From the listing below, reproduce word for word the part that opens with the line containing "According to r2SCAN shifted to the HSE06 gap, BrCl2CuLi2" and closes with the line containing "At the HSE06 level, BaF8K2U"; reproduce nothing else.

*** Data supplied Section Begins ***

Q: What does r2SCAN give for CsCl-type DyZn?
A: The shear modulus is 34 GPa and the Young's modulus of elasticity is 87 GPa.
Calculated properties

According to r2SCAN+rVV10, Cs2Gd2SSe3 (P3m1, No. 156) has a magnetization M of 0.00 Bohr magnetons per atom.
At the r2SCAN+rVV10 level, FeMnRb2Se4 (Fddd, No. 70) shows a magnetization M of 0.00 Bohr magnetons per atom.
According to r²SCAN, TaRu2Zn (P4/mmm) has a size of the Ru NMR quadrupolar coupling C_Q of 73.1 MHz, a max. NQR freq. (Ru) of 21.9 MHz, an electric field gradient (EFG) V_zz at zinc nuclei of -0.23 ×10²¹ V/m², a Zn-site field-gradient asymmetry parameter of 0.00, a size of the Zn NMR quadrupolar coupling C_Q of 0.692 MHz and a max. NQR freq. (Zn) of 0.208 MHz.
According to r2SCAN+rVV10, I5Na3Tl2 (R-3m, No. 166) has an electron density-of-states effective mass of 1.4 m_e, a conduction-band effective DOS at room temperature of 4.2e+19 per cm³, an energy separation to the next conduction band of 0.31 eV, a hole mass of 0.84 m_e, a m*_DOS,h of 1.0 m_e and a hole effective density of states (Nv) at room temperature of 2.6e+19 per cm³.
At the r²SCAN level, ZrNbMn2 (P4/mmm) shows a ħω_p of 4.76 eV, a Fermi velocity v_F (rms) of 4.08 ×10⁵ m/s, a ρλ of 9.59 ×10⁻¹⁶ Ω m², a minimum plasma frequency of 3.58 eV, a maximum plasma energy ħω_p of 5.25 eV and a resistivity scaling figure of merit ρλ for the best axis of 8.09 ×10⁻¹⁶ Ω m².
According to r2SCAN+rVV10, Bi12Rh4Sr (Im-3, No. 204) has a Sr 4d contribution to N(E_F) in states per eV per Sr atom of 0.18, a Rh 4d contribution to N(E_F) in states per eV per Rh atom of 0.65, a Bi 6s contribution to N(E_F) in states per eV per Bi atom of 0.076 and a Bi 6p contribution to N(E_F) in states per eV per Bi atom of 0.29.
At the r²SCAN level, BaIn4Pt (Cmcm, No. 63) shows a Re ε_r at 633 nm wavelength of -14 and an imaginary part of the relative permittivity at 633 nm of 18.
According to r²SCAN, CaGe3La2Pd4 (P-4m2, No. 115) has a Ca 3d contribution to N(E_F) in states per eV per Ca atom of 0.30, a La 5d contribution to N(E_F) in states per eV per La atom of 0.76, a La 4f contribution to N(E_F) in states per eV per La atom of 0.11, a Pd 4d contribution to N(E_F) in states per eV per Pd atom of 0.27, a Ge 4s contribution to N(E_F) in states per eV per Ge atom of 0.034 and a Ge 4p contribution to N(E_F) in states per eV per Ge atom of 0.63.
According to r2SCAN shifted to the HSE06 gap, BrCl2CuLi2 (Cmc21, No. 36) has a long-wavelength index of refraction of 1.72, a high-frequency relative permittivity of 2.96, a n(589 nm) of 1.75, a long-wavelength birefringence of 0.023, an optical anisotropy Δn (589 nm) of 0.027 and a reciprocal dispersive power of 38.
At the HSE06 level, Ag3F12Pb4 (Im-3, No. 204) shows a calculated band gap of 0.00 eV.
At the r2SCAN+rVV10 level, BaPd2Sb2 (I4/mmm, No. 139) shows a small-sphere absorption in water over the 400–700 nm range of 22 μm²/μm³ and a small-sphere absorption in water over the 700–1350 nm range of 9.6 μm²/μm³.
According to r2SCAN shifted to the HSE06 gap, HoAlTeO6 (P-31c) has a long-wavelength index of refraction of 1.83, a high-frequency relative permittivity of 3.34, a n(589 nm) of 1.85, a long-wavelength birefringence of 0.035, an optical anisotropy Δn (589 nm) of 0.037 and a reciprocal dispersive power of 54.
According to r2SCAN+rVV10, K3Ce3PuSe8 (R-3m) has a formation energy of -1.93 eV atom⁻¹.
At the r²SCAN level, Rb4NaCd3F12 (Im-3m) shows a DOS at E_F of 0.31 per eV per atom.
According to r²SCAN, CdCs2O4Pb (I-4, No. 82) has an electron eff. mass (ab plane) of 0.44 m_e and an electron mass parallel to the c-axis of 0.42 m_e.
According to r²SCAN, CaBeAsF (P4/nmm) has an electric field gradient (EFG) V_zz at fluorine nuclei of 1.42 ×10²¹ V/m² and a F-site field-gradient asymmetry parameter of 0.00.
According to r2SCAN shifted to the HSE06 gap, AcClH2O2 (P21/m, No. 11) has a refractive index along a* (λ = 589 nm) of 1.78, an index of refraction for b-polarized light (589 nm) of 1.79 and a refractive index at 589 nm for light polarized along c of 1.80.
At the r²SCAN level, Al3C (R-3m, No. 166) shows a mean Bader charge on aluminum atoms of 1.08 e and a mean Bader charge on carbon atoms of -3.23 e.
At the HSE06 level, BaF8K2U (I-4m2, No. 119) shows a largest absolute integrated magnetization in any U atomic sphere of 1.72 Bohr magnetons.
At the r2SCAN+rVV10 level, CrRb3Se6Y2 (C2/m, No. 12) shows a mean Bader charge on rubidium atoms of 0.78 e, a mean Bader charge on yttrium atoms of 1.97 e, a mean Bader charge on chromium atoms of 1.32 e and a mean Bader charge on selenium atoms of -1.27 e.
At the r²SCAN level, CRh2RuY (P4/mmm, No. 123) shows a lightness (L*) of 77, a CIE a* of 1, a b* (CIELAB color) of 2 and a colour coordinate C* (CIELAB) of 3.
According to r²SCAN, Al3AuLa3 (C2/m, No. 12) has an elastic tensor component C11 of 87.5 GPa, an elastic tensor component C12 of 42.0 GPa, an elastic tensor component C13 of 34.8 GPa, an elastic tensor component C22 of 97.2 GPa, an elastic tensor component C23 of 31.4 GPa and an elastic tensor component C33 of 74.0 GPa.
At the r²SCAN level, NdPd2Si2 (I4/mmm) shows a formation energy of -0.98 eV atom⁻¹.
At the r²SCAN level, As2SrZn2 (P-3m1, No. 164) shows an avg. Bader vol. (Sr) of 19.1 Å³, an avg. Bader vol. (Zn) of 15.6 Å³ and an avg. Bader vol. (As) of 30.8 Å³.
At the r²SCAN level, WMoNiB2 (Imm2) shows a DOS at E_F of 0.32 per eV per atom.
At the r²SCAN level, HgMnS2 (R-3m, No. 166) shows an energy above the convex hull of 102 meV atom⁻¹, an atomization energy per atom of 2.98 eV atom⁻¹, a density ρ of 6.00 g/cm³ and a formation energy per atom including spin-orbit coupling of -0.565 eV atom⁻¹.
According to r2SCAN+rVV10, PaCl4 (I41/amd) has a B/G of 1.90, a longitudinal speed of sound of 3.84 km s⁻¹, a sound velocity v_T (shear mode) of 2.13 km s⁻¹, a v_m of 2.38 km s⁻¹, a Debye characteristic temperature of 238 K and a theoretical minimum κ_L of 0.51 W/mK.
At the r²SCAN level, Fe2InSc8 (Imm2, No. 44) shows a 5p orbital population per In atom (occupied states) of 3.0 and an occupied In 5p band centre relative to E_F of -2.05 eV.
According to r²SCAN, Ba2ErO6Ru (Fm-3m, No. 225) has a Ru–O nearest-neighbor distance of 1.96 Å, an Er–O nearest-neighbor distance of 2.20 Å and a Ba–O nearest-neighbor distance of 2.94 Å.
At the r2SCAN+rVV10 level, AgIn4SnSe8 (R3m) shows an Ag 4d contribution to N(E_F) in states per eV per Ag atom of 0.032, an In 5s contribution to N(E_F) in states per eV per In atom of 0.051, an In 5p contribution to N(E_F) in states per eV per In atom of 0.037, a Sn 5s contribution to N(E_F) in states per eV per Sn atom of 0.62, a Sn 5p contribution to N(E_F) in states per eV per Sn atom of 0.054 and a Se 4p contribution to N(E_F) in states per eV per Se atom of 0.17.
According to r²SCAN, LaY2Ni4Al2 (C2/m) has an avg. Bader vol. (La) of 22.7 Å³, an avg. Bader vol. (Y) of 16.6 Å³, an avg. Bader vol. (Ni) of 21.1 Å³ and an avg. Bader vol. (Al) of 13.6 Å³.
According to r2SCAN+U, F4FeRb (P4/mmm, No. 123) has an avg. Bader vol. (Rb) of 27.7 Å³, an avg. Bader vol. (Fe) of 7.1 Å³ and an avg. Bader vol. (F) of 15.6 Å³.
r2SCAN predicts that Co2Pt3 [I4/mmm] has an elongation of the equilibrium shape of 1, a flatness of the equilibrium shape of 1.22, a mean surface energy of the equilibrium shape of 1.84 J/m², a formation energy of a 5 nm particle of 0.061 eV per atom and a sphericity of the equilibrium shape of 0.92.

r2SCAN predicts that tetragonal Bi2 Cu1 O4 [P4/ncc] has an elongation of the equilibrium shape of 1, a flatness of the equilibrium shape of 1.37, a mean surface energy of the equilibrium shape of 0.601 J/m² and a formation energy of a 5 nm particle of -1.087 eV per atom.

r2SCAN predicts that orthorhombic La2 Ni2 Si1 [Immm] has an elongation of the equilibrium shape of 1.07, a flatness of the equilibrium shape of 1.21, a share of the equilibrium shape on its main form of face of 25 %, a mean surface energy of the equilibrium shape of 0.99 J/m², a formation energy of a 5 nm particle of -0.377 eV per atom and a sphericity of the equilibrium shape of 0.95.

r2SCAN predicts that hexagonal P1 Ti2 [P-62m] has an elongation of the equilibrium shape of 1, a flatness of the equilibrium shape of 1, a mean surface energy of the equilibrium shape of 1.93 J/m², a formation energy of a 5 nm particle of -0.930 eV per atom and a sphericity of the equilibrium shape of 0.95.

r2SCAN predicts that orthorhombic Hf1 N1 Zr2 [Cmc21] has an elongation of the equilibrium shape of 1.03, a flatness of the equilibrium shape of 1.111, a share of the equilibrium shape on its main form of face of 35 %, a mean surface energy of the equilibrium shape of 2.04 J/m², a formation energy of a 5 nm particle of -0.741 eV per atom and a sphericity of the equilibrium shape of 0.95.

r2SCAN+rVV10 gives tetragonal Bi1 Ca1 Rb1 [P4/nmm] an elongation of the equilibrium shape of 1, a flatness of the equilibrium shape of 2.294, a share of the equilibrium shape on its main form of face of 53 %, a mean surface energy of the equilibrium shape of 0.35 J/m², a formation energy of a 5 nm particle of -0.749 eV per atom and a sphericity of the equilibrium shape of 0.82.

r2SCAN+rVV10 gives monoclinic Be1 Br5 Y4 [C2/m] an elongation of the equilibrium shape of 2.32, a flatness of the equilibrium shape of 1.273, a share of the equilibrium shape on its main form of face of 45 %, a mean surface energy of the equilibrium shape of 0.38 J/m², a formation energy of a 5 nm particle of -1.385 eV per atom and a sphericity of the equilibrium shape of 0.77.

r2SCAN predicts that rhombohedral S1 Tb2 Te1 [R3m] has an elongation of the equilibrium shape of 1.01, a flatness of the equilibrium shape of 1, a share of the equilibrium shape on its main form of face of 58 %, a mean surface energy of the equilibrium shape of 0.84 J/m², a formation energy of a 5 nm particle of -1.787 eV per atom and a sphericity of the equilibrium shape of 0.91.

r2SCAN predicts that hexagonal Al1 N3 Y4 [P63/mmc] has an elongation of the equilibrium shape of 1.09, a flatness of the equilibrium shape of 1, a mean surface energy of the equilibrium shape of 1.48 J/m², a formation energy of a 5 nm particle of -1.311 eV per atom, a sphericity of the equilibrium shape of 0.95 and a share of the equilibrium shape on {0001} of 5.4 %.

r2SCAN+rVV10 predicts that yavapaiite-type BaGe(PO4)2 [C2/m] has an elongation of the equilibrium shape of 1.08, a flatness of the equilibrium shape of 1.227, a share of the equilibrium shape on its main form of face of 53 %, a mean surface energy of the equilibrium shape of 0.93 J/m², a formation energy of a 5 nm particle of -2.514 eV per atom and a sphericity of the equilibrium shape of 0.89.

r2SCAN gives Sc2TiN3 [I4/mmm] an elongation of the equilibrium shape of 1, a flatness of the equilibrium shape of 1.023, a mean surface energy of the equilibrium shape of 1.31 J/m², a formation energy of a 5 nm particle of -1.953 eV per atom and a sphericity of the equilibrium shape of 0.81.

r2SCAN gives YIn(BO3)2 [R-3] an elongation of the equilibrium shape of 1, a flatness of the equilibrium shape of 1.22, a share of the equilibrium shape on its main form of face of 65 %, a mean surface energy of the equilibrium shape of 0.99 J/m², a formation energy of a 5 nm particle of -2.725 eV per atom and a sphericity of the equilibrium shape of 0.901.

r2SCAN+rVV10 predicts that monoclinic C1 N2 Na2 [C2/m] has an elongation of the equilibrium shape of 1.2, a flatness of the equilibrium shape of 1.021, a share of the equilibrium shape on its main form of face of 31 %, a mean surface energy of the equilibrium shape of 0.48 J/m², a formation energy of a 5 nm particle of -0.553 eV per atom and a sphericity of the equilibrium shape of 0.84.

r2SCAN+rVV10 predicts that tetragonal Ag2 Y1 [I4/mmm] has an elongation of the equilibrium shape of 1.14, a flatness of the equilibrium shape of 1, a share of the equilibrium shape on its main form of face of 25 %, a mean surface energy of the equilibrium shape of 1.40 J/m², a formation energy of a 5 nm particle of -0.081 eV per atom and a sphericity of the equilibrium shape of 0.95.

r2SCAN gives NaCrO(AsO4) [C2/c] an elongation of the equilibrium shape of 1.13, a flatness of the equilibrium shape of 1.302, a share of the equilibrium shape on its main form of face of 29 %, a mean surface energy of the equilibrium shape of 0.77 J/m², a formation energy of a 5 nm particle of -1.792 eV per atom and a sphericity of the equilibrium shape of 0.90.

r2SCAN gives hexagonal In3 Ir2 Sc3 [P-62m] an elongation of the equilibrium shape of 1, a flatness of the equilibrium shape of 1.05, a share of the equilibrium shape on its main form of face of 54 %, a mean surface energy of the equilibrium shape of 1.28 J/m², a formation energy of a 5 nm particle of -0.555 eV per atom and a sphericity of the equilibrium shape of 0.95.

r2SCAN gives tetragonal Co4 Ir1 [I4/m] an elongation of the equilibrium shape of 1, a flatness of the equilibrium shape of 1, a mean surface energy of the equilibrium shape of 2.345 J/m², a formation energy of a 5 nm particle of 0.242 eV per atom and a sphericity of the equilibrium shape of 0.95.

r2SCAN gives NASICON-type CsHf2(PO4)3 an elongation of the equilibrium shape of 1.16, a flatness of the equilibrium shape of 1, a share of the equilibrium shape on its main form of face of 88 %, a mean surface energy of the equilibrium shape of 0.84 J/m², a formation energy of a 5 nm particle of -2.888 eV per atom and a sphericity of the equilibrium shape of 0.84.

r2SCAN+rVV10 gives defect chalcopyrite CdIn2Te4 [I-4] an elongation of the equilibrium shape of 1.07, a flatness of the equilibrium shape of 1, a share of the equilibrium shape on its main form of face of 45 %, a mean surface energy of the equilibrium shape of 0.49 J/m², a formation energy of a 5 nm particle of -0.338 eV per atom and a sphericity of the equilibrium shape of 0.95.

r2SCAN gives hexagonal Ag1 Dy1 Si1 [P-62m] an elongation of the equilibrium shape of 1, a flatness of the equilibrium shape of 1.037, a mean surface energy of the equilibrium shape of 1.37 J/m², a formation energy of a 5 nm particle of -0.435 eV per atom and a sphericity of the equilibrium shape of 0.95.

r2SCAN+rVV10 predicts that hexagonal Ca1 Ni4 Zn1 [P-6m2] has an elongation of the equilibrium shape of 1.14, a flatness of the equilibrium shape of 1, a share of the equilibrium shape on its main form of face of 29 %, a mean surface energy of the equilibrium shape of 1.852 J/m², a formation energy of a 5 nm particle of 0.042 eV per atom and a sphericity of the equilibrium shape of 0.97.

r2SCAN predicts that tetragonal La1 Li1 N1 [P4/nmm] has an elongation of the equilibrium shape of 1, a flatness of the equilibrium shape of 1.069, a share of the equilibrium shape on its main form of face of 31 %, a mean surface energy of the equilibrium shape of 0.57 J/m², a formation energy of a 5 nm particle of -0.927 eV per atom and a sphericity of the equilibrium shape of 0.89.

r2SCAN predicts that orthorhombic Ir1 La3 O7 [Cmcm] has an elongation of the equilibrium shape of 1.05, a flatness of the equilibrium shape of 1.064, a share of the equilibrium shape on its main form of face of 36 %, a mean surface energy of the equilibrium shape of 1.03 J/m², a formation energy of a 5 nm particle of -2.738 eV per atom and a sphericity of the equilibrium shape of 0.92.

r2SCAN gives monoclinic Pt3 Ta1 [P21/m] an elongation of the equilibrium shape of 1.03, a flatness of the equilibrium shape of 1.08, a share of the equilibrium shape on its main form of face of 21.3 %, a mean surface energy of the equilibrium shape of 2.18 J/m² and a formation energy of a 5 nm particle of -0.495 eV per atom.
According to PBEsol on HSE06 bands+SOC, CsNaPH (P3m1) has a 300 K electron mobility averaged over x, y and z of 61.54 cm²/Vs, a μ$_{n}$ (⊥ c, T = 300 K) of 73.07 cm²/Vs and a μ$_{e}$ along c at room temperature of 38.48 cm²/Vs. At the PBEsol on HSE06 bands+SOC level, Sn$_{2}$GeSi (#115) shows a 300 K electron mobility averaged over x, y and z of 14080 cm²/Vs, a μ$_{n}$ (⊥ c, T = 300 K) of 13300 cm²/Vs, a μ$_{e}$ along c at room temperature of 15630 cm²/Vs, an average in-plane electron mobility at room temperature (strain plane) of 13300 cm²/Vs and a μ$_{n}$ (300 K, normal to strain plane) of 15630 cm²/Vs. According to PBEsol on HSE06 bands+SOC, Sc$_{3}$InN$_{4}$ (#65) ((001)-plane biaxial strain: +4.5%) (remark: doubtful) has a 300 K electron mobility averaged over x, y and z of 247.3 cm²/Vs, an average in-plane electron mobility at room temperature (strain plane) of 198.9 cm²/Vs, a μ$_{n}$ (300 K, normal to strain plane) of 344.2 cm²/Vs, a p-type carrier mobility at room temperature (orientational average) of 145.9 cm²/Vs, an average hole drift mobility in the plane of strain at room temperature of 73.44 cm²/Vs and a hole mobility μ$_{⊥}$ at room temperature (perpendicular to the strain plane) of 290.9 cm²/Vs. At the PBEsol on HSE06 bands+SOC level, CdZnS$_{2}$ (#115) (under 0.5 GPa) shows a 300 K electron mobility averaged over x, y and z of 416.2 cm²/Vs, a μ$_{n}$ (⊥ c, T = 300 K) of 416.3 cm²/Vs, a μ$_{e}$ along c at room temperature of 416.1 cm²/Vs, a p-type carrier mobility at room temperature (orientational average) of 44.60 cm²/Vs, a hole mobility in the ab plane at room temperature of 45.75 cm²/Vs and an out-of-plane (c-axis) hole mobility at room temperature of 42.31 cm²/Vs. At the PBEsol on HSE06 bands+SOC level, Li$_{2}$CN$_{2}$ (#166) shows a 300 K electron mobility averaged over x, y and z of 74.91 cm²/Vs, a μ$_{n}$ (⊥ c, T = 300 K) of 96.42 cm²/Vs and a μ$_{e}$ along c at room temperature of 31.89 cm²/Vs. According to PBEsol on HSE06 bands+SOC, BeS (#136) (+1% [001] uniaxial strain) has a 300 K electron mobility averaged over x, y and z of 387.8 cm²/Vs, a μ$_{e}$ along the stress axis at room temperature of 343.0 cm²/Vs, an average μ$_{e}$ perpendicular to the stress direction at room temperature of 410.2 cm²/Vs, a p-type carrier mobility at room temperature (orientational average) of 108.5 cm²/Vs, a hole mobility along the stress direction at room temperature of 88.17 cm²/Vs and an average μ$_{h}$ normal to the stress axis at room temperature of 118.7 cm²/Vs. At the PBEsol on HSE06 bands+SOC level, alpha-HgS ((0001)-plane biaxial strain: +2%) shows a 300 K electron mobility averaged over x, y and z of 42.19 cm²/Vs, an average in-plane electron mobility at room temperature (strain plane) of 34.53 cm²/Vs and a μ$_{n}$ (300 K, normal to strain plane) of 57.50 cm²/Vs. As measured, unstrained HgS (cinnabar (trigonal), P3121) has an electron mobility of 50 cm²/(V s). According to PBEsol on HSE06 bands+SOC, NaAgC$_{2}$ (#123) has a 300 K electron mobility averaged over x, y and z of 80.80 cm²/Vs, a μ$_{n}$ (⊥ c, T = 300 K) of 72.65 cm²/Vs, a μ$_{e}$ along c at room temperature of 97.10 cm²/Vs, a p-type carrier mobility at room temperature (orientational average) of 23.61 cm²/Vs, a hole mobility in the ab plane at room temperature of 25.69 cm²/Vs and an out-of-plane (c-axis) hole mobility at room temperature of 19.45 cm²/Vs. According to PBEsol on HSE06 bands+SOC, wurtzite ZnS (#186) (-1.2% [11$\bar{2}$0] uniaxial strain) has a 300 K electron mobility averaged over x, y and z of 441.1 cm²/Vs, a μ$_{e}$ along the stress axis at room temperature of 422.8 cm²/Vs, an average μ$_{e}$ perpendicular to the stress direction at room temperature of 450.2 cm²/Vs, a p-type carrier mobility at room temperature (orientational average) of 50.96 cm²/Vs, a hole mobility along the stress direction at room temperature of 91.61 cm²/Vs and an average μ$_{h}$ normal to the stress axis at room temperature of 30.64 cm²/Vs. Experiment gives unstrained ZnS (phase not stated) an electron mobility of 180 cm²/(V s) (300 K, high-purity) and a hole mobility of 10 cm²/(V s) (300 K, high purity). At the PBEsol on HSE06 bands+SOC level, ScInN2 (R-3m) (at 6 GPa) shows a 300 K electron mobility averaged over x, y and z of 127.7 cm²/Vs, a μ$_{n}$ (⊥ c, T = 300 K) of 126.5 cm²/Vs, a μ$_{e}$ along c at room temperature of 129.9 cm²/Vs, a p-type carrier mobility at room temperature (orientational average) of 194.5 cm²/Vs, a hole mobility in the ab plane at room temperature of 250.7 cm²/Vs and an out-of-plane (c-axis) hole mobility at room temperature of 82.12 cm²/Vs. At the PBEsol on HSE06 bands+SOC level, InAl$_{2}$N$_{3}$ (#44) ((010)-plane biaxial strain: +0.5%) shows a 300 K electron mobility averaged over x, y and z of 682.2 cm²/Vs, an average in-plane electron mobility at room temperature (strain plane) of 697.5 cm²/Vs, a μ$_{n}$ (300 K, normal to strain plane) of 651.9 cm²/Vs, a p-type carrier mobility at room temperature (orientational average) of 24.95 cm²/Vs, an average hole drift mobility in the plane of strain at room temperature of 34.49 cm²/Vs and a hole mobility μ$_{⊥}$ at room temperature (perpendicular to the strain plane) of 5.870 cm²/Vs. According to PBEsol on HSE06 bands+SOC, YAuTe$_{2}$ (#166) has a 300 K electron mobility averaged over x, y and z of 30.23 cm²/Vs, a μ$_{n}$ (⊥ c, T = 300 K) of 24.57 cm²/Vs, a μ$_{e}$ along c at room temperature of 41.54 cm²/Vs, a p-type carrier mobility at room temperature (orientational average) of 196.3 cm²/Vs, a hole mobility in the ab plane at room temperature of 184.4 cm²/Vs and an out-of-plane (c-axis) hole mobility at room temperature of 220.2 cm²/Vs. According to PBEsol on HSE06 bands+SOC, AlBNP (#26) ((001)-plane biaxial strain: +2%) has a 300 K electron mobility averaged over x, y and z of 151.3 cm²/Vs, an average in-plane electron mobility at room temperature (strain plane) of 188.8 cm²/Vs, a μ$_{n}$ (300 K, normal to strain plane) of 76.31 cm²/Vs, a p-type carrier mobility at room temperature (orientational average) of 155.7 cm²/Vs, an average hole drift mobility in the plane of strain at room temperature of 191.2 cm²/Vs and a hole mobility μ$_{⊥}$ at room temperature (perpendicular to the strain plane) of 84.72 cm²/Vs. According to PBEsol on HSE06 bands+SOC, MgZnS$_{2}$ (#156) ((0001)-plane biaxial strain: -1.2%) has a 300 K electron mobility averaged over x, y and z of 302.4 cm²/Vs, an average in-plane electron mobility at room temperature (strain plane) of 312.7 cm²/Vs, a μ$_{n}$ (300 K, normal to strain plane) of 281.9 cm²/Vs, a p-type carrier mobility at room temperature (orientational average) of 21.05 cm²/Vs, an average hole drift mobility in the plane of strain at room temperature of 26.35 cm²/Vs and a hole mobility μ$_{⊥}$ at room temperature (perpendicular to the strain plane) of 10.46 cm²/Vs. At the PBEsol on HSE06 bands+SOC level, In$_{4}$C$_{2}$SSe (#82) shows a 300 K electron mobility averaged over x, y and z of 1411 cm²/Vs, a μ$_{n}$ (⊥ c, T = 300 K) of 1443 cm²/Vs, a μ$_{e}$ along c at room temperature of 1348 cm²/Vs, a p-type carrier mobility at room temperature (orientational average) of 67.32 cm²/Vs, a hole mobility in the ab plane at room temperature of 73.02 cm²/Vs and an out-of-plane (c-axis) hole mobility at room temperature of 55.92 cm²/Vs. At the PBEsol on HSE06 bands+SOC level, InN (F-43m) (-1.2% uniaxial strain along [111]) shows a 300 K electron mobility averaged over x, y and z of 11200 cm²/Vs, a μ$_{e}$ along the stress axis at room temperature of 11500 cm²/Vs and an average μ$_{e}$ perpendicular to the stress direction at room temperature of 11050 cm²/Vs. Measurements on unstrained InN (zincblende, F-43m) find an electron mobility of 220 cm²/(V s) (300 K). According to PBEsol on HSE06 bands+SOC, half-Heusler NbRhSn (-0.75% [111] uniaxial strain) has a 300 K electron mobility averaged over x, y and z of 709.0 cm²/Vs, a μ$_{e}$ along the stress axis at room temperature of 691.9 cm²/Vs and an average μ$_{e}$ perpendicular to the stress direction at room temperature of 717.5 cm²/Vs. At the PBEsol on HSE06 bands+SOC level, AlSiP (#156) (remark: doubtful) shows a 300 K electron mobility averaged over x, y and z of 536.9 cm²/Vs. According to PBEsol on HSE06 bands+SOC, CdZnTe$_{2}$ (#160) ([1$\bar{1}$00], [0001] shear strain component = +4.5%) has a 300 K electron mobility averaged over x, y and z of 1042 cm²/Vs and a p-type carrier mobility at room temperature (orientational average) of 146.1 cm²/Vs. At the PBEsol on HSE06 bands+SOC level, BS (#160) shows a 300 K electron mobility averaged over x, y and z of 92.33 cm²/Vs, a μ$_{n}$ (⊥ c, T = 300 K) of 126.3 cm²/Vs, a μ$_{e}$ along c at room temperature of 24.48 cm²/Vs, a p-type carrier mobility at room temperature (orientational average) of 121.8 cm²/Vs, a hole mobility in the ab plane at room temperature of 59.21 cm²/Vs and an out-of-plane (c-axis) hole mobility at room temperature of 246.8 cm²/Vs. At the PBEsol on HSE06 bands+SOC level, MgZnO$_{2}$ (#123) (under 10 GPa) shows a 300 K electron mobility averaged over x, y and z of 360.5 cm²/Vs, a μ$_{n}$ (⊥ c, T = 300 K) of 361.2 cm²/Vs and a μ$_{e}$ along c at room temperature of 359.3 cm²/Vs. At the PBEsol on HSE06 bands+SOC level, SnSi$_{7}$ (#25) shows a 300 K electron mobility averaged over x, y and z of 1192 cm²/Vs and a p-type carrier mobility at room temperature (orientational average) of 472.2 cm²/Vs. According to PBEsol on HSE06 bands+SOC, CsInS$_{2}$ (#119) has a 300 K electron mobility averaged over x, y and z of 108.2 cm²/Vs, a μ$_{n}$ (⊥ c, T = 300 K) of 112.9 cm²/Vs and a μ$_{e}$ along c at room temperature of 98.90 cm²/Vs. According to PBEsol on HSE06 bands+SOC, KCaP (#129) has a 300 K electron mobility averaged over x, y and z of 78.53 cm²/Vs, a μ$_{n}$ (⊥ c, T = 300 K) of 82.21 cm²/Vs and a μ$_{e}$ along c at room temperature of 71.19 cm²/Vs.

*** Data supplied Section Ends ***

● Result below:
According to r2SCAN shifted to the HSE06 gap, BrCl2CuLi2 (Cmc21, No. 36) has a long-wavelength index of refraction of 1.72, a high-frequency relative permittivity of 2.96, a n(589 nm) of 1.75, a long-wavelength birefringence of 0.023, an optical anisotropy Δn (589 nm) of 0.027 and a reciprocal dispersive power of 38.
At the HSE06 level, Ag3F12Pb4 (Im-3, No. 204) shows a calculated band gap of 0.00 eV.
At the r2SCAN+rVV10 level, BaPd2Sb2 (I4/mmm, No. 139) shows a small-sphere absorption in water over the 400–700 nm range of 22 μm²/μm³ and a small-sphere absorption in water over the 700–1350 nm range of 9.6 μm²/μm³.
According to r2SCAN shifted to the HSE06 gap, HoAlTeO6 (P-31c) has a long-wavelength index of refraction of 1.83, a high-frequency relative permittivity of 3.34, a n(589 nm) of 1.85, a long-wavelength birefringence of 0.035, an optical anisotropy Δn (589 nm) of 0.037 and a reciprocal dispersive power of 54.
According to r2SCAN+rVV10, K3Ce3PuSe8 (R-3m) has a formation energy of -1.93 eV atom⁻¹.
At the r²SCAN level, Rb4NaCd3F12 (Im-3m) shows a DOS at E_F of 0.31 per eV per atom.
According to r²SCAN, CdCs2O4Pb (I-4, No. 82) has an electron eff. mass (ab plane) of 0.44 m_e and an electron mass parallel to the c-axis of 0.42 m_e.
According to r²SCAN, CaBeAsF (P4/nmm) has an electric field gradient (EFG) V_zz at fluorine nuclei of 1.42 ×10²¹ V/m² and a F-site field-gradient asymmetry parameter of 0.00.
According to r2SCAN shifted to the HSE06 gap, AcClH2O2 (P21/m, No. 11) has a refractive index along a* (λ = 589 nm) of 1.78, an index of refraction for b-polarized light (589 nm) of 1.79 and a refractive index at 589 nm for light polarized along c of 1.80.
At the r²SCAN level, Al3C (R-3m, No. 166) shows a mean Bader charge on aluminum atoms of 1.08 e and a mean Bader charge on carbon atoms of -3.23 e.
At the HSE06 level, BaF8K2U (I-4m2, No. 119) shows a largest absolute integrated magnetization in any U atomic sphere of 1.72 Bohr magnetons.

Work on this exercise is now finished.